> Work request
First find the line with "1.82 W/(m K) |" in the entries below, then set down exactly every line through the line with "6.0 W/(m K) |", that line included.

━━━ Listed entries ━━━

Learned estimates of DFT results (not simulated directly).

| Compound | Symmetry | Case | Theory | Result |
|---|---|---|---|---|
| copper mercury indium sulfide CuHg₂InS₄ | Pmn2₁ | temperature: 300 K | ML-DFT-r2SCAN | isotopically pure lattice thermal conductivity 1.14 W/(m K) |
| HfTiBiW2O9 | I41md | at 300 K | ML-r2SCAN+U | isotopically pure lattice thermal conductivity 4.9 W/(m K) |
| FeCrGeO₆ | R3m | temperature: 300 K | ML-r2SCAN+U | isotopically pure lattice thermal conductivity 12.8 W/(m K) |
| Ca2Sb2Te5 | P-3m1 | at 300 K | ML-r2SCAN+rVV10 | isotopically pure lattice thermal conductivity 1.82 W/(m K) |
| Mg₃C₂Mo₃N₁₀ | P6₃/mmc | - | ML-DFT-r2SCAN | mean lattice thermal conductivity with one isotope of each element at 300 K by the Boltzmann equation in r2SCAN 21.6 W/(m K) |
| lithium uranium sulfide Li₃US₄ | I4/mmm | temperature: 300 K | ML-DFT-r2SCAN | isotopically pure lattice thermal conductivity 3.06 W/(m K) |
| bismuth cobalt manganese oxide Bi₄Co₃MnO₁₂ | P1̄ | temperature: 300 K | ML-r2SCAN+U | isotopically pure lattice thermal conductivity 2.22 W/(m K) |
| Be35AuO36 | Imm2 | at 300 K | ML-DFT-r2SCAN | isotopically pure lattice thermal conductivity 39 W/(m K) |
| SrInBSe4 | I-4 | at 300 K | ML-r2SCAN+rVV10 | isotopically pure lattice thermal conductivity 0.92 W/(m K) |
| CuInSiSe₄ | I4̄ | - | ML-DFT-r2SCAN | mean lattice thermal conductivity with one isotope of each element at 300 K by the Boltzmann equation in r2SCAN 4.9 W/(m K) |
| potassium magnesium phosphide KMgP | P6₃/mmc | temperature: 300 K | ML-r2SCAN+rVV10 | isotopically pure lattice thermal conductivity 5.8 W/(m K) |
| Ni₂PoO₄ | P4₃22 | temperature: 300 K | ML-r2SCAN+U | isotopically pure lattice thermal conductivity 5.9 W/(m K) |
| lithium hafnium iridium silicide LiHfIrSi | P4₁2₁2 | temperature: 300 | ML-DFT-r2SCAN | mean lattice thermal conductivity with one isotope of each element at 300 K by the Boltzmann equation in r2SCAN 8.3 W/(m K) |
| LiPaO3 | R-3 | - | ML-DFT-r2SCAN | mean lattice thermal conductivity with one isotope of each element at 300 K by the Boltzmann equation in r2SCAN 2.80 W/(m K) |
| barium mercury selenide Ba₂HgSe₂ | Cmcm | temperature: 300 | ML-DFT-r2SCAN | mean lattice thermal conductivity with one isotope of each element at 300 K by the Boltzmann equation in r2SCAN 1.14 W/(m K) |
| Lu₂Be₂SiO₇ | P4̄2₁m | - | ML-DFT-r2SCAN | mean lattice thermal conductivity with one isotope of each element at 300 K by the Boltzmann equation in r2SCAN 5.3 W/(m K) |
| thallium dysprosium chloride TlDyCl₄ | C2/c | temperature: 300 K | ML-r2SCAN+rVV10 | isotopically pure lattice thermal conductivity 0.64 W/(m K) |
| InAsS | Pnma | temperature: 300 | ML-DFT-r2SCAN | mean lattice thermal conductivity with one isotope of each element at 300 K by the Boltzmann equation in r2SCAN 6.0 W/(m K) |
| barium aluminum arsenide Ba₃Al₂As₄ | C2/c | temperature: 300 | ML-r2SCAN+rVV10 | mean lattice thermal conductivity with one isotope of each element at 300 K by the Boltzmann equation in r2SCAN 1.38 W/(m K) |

━━━

> Problem solution
| Ca2Sb2Te5 | P-3m1 | at 300 K | ML-r2SCAN+rVV10 | isotopically pure lattice thermal conductivity 1.82 W/(m K) |
| Mg₃C₂Mo₃N₁₀ | P6₃/mmc | - | ML-DFT-r2SCAN | mean lattice thermal conductivity with one isotope of each element at 300 K by the Boltzmann equation in r2SCAN 21.6 W/(m K) |
| lithium uranium sulfide Li₃US₄ | I4/mmm | temperature: 300 K | ML-DFT-r2SCAN | isotopically pure lattice thermal conductivity 3.06 W/(m K) |
| bismuth cobalt manganese oxide Bi₄Co₃MnO₁₂ | P1̄ | temperature: 300 K | ML-r2SCAN+U | isotopically pure lattice thermal conductivity 2.22 W/(m K) |
| Be35AuO36 | Imm2 | at 300 K | ML-DFT-r2SCAN | isotopically pure lattice thermal conductivity 39 W/(m K) |
| SrInBSe4 | I-4 | at 300 K | ML-r2SCAN+rVV10 | isotopically pure lattice thermal conductivity 0.92 W/(m K) |
| CuInSiSe₄ | I4̄ | - | ML-DFT-r2SCAN | mean lattice thermal conductivity with one isotope of each element at 300 K by the Boltzmann equation in r2SCAN 4.9 W/(m K) |
| potassium magnesium phosphide KMgP | P6₃/mmc | temperature: 300 K | ML-r2SCAN+rVV10 | isotopically pure lattice thermal conductivity 5.8 W/(m K) |
| Ni₂PoO₄ | P4₃22 | temperature: 300 K | ML-r2SCAN+U | isotopically pure lattice thermal conductivity 5.9 W/(m K) |
| lithium hafnium iridium silicide LiHfIrSi | P4₁2₁2 | temperature: 300 | ML-DFT-r2SCAN | mean lattice thermal conductivity with one isotope of each element at 300 K by the Boltzmann equation in r2SCAN 8.3 W/(m K) |
| LiPaO3 | R-3 | - | ML-DFT-r2SCAN | mean lattice thermal conductivity with one isotope of each element at 300 K by the Boltzmann equation in r2SCAN 2.80 W/(m K) |
| barium mercury selenide Ba₂HgSe₂ | Cmcm | temperature: 300 | ML-DFT-r2SCAN | mean lattice thermal conductivity with one isotope of each element at 300 K by the Boltzmann equation in r2SCAN 1.14 W/(m K) |
| Lu₂Be₂SiO₇ | P4̄2₁m | - | ML-DFT-r2SCAN | mean lattice thermal conductivity with one isotope of each element at 300 K by the Boltzmann equation in r2SCAN 5.3 W/(m K) |
| thallium dysprosium chloride TlDyCl₄ | C2/c | temperature: 300 K | ML-r2SCAN+rVV10 | isotopically pure lattice thermal conductivity 0.64 W/(m K) |
| InAsS | Pnma | temperature: 300 | ML-DFT-r2SCAN | mean lattice thermal conductivity with one isotope of each element at 300 K by the Boltzmann equation in r2SCAN 6.0 W/(m K) |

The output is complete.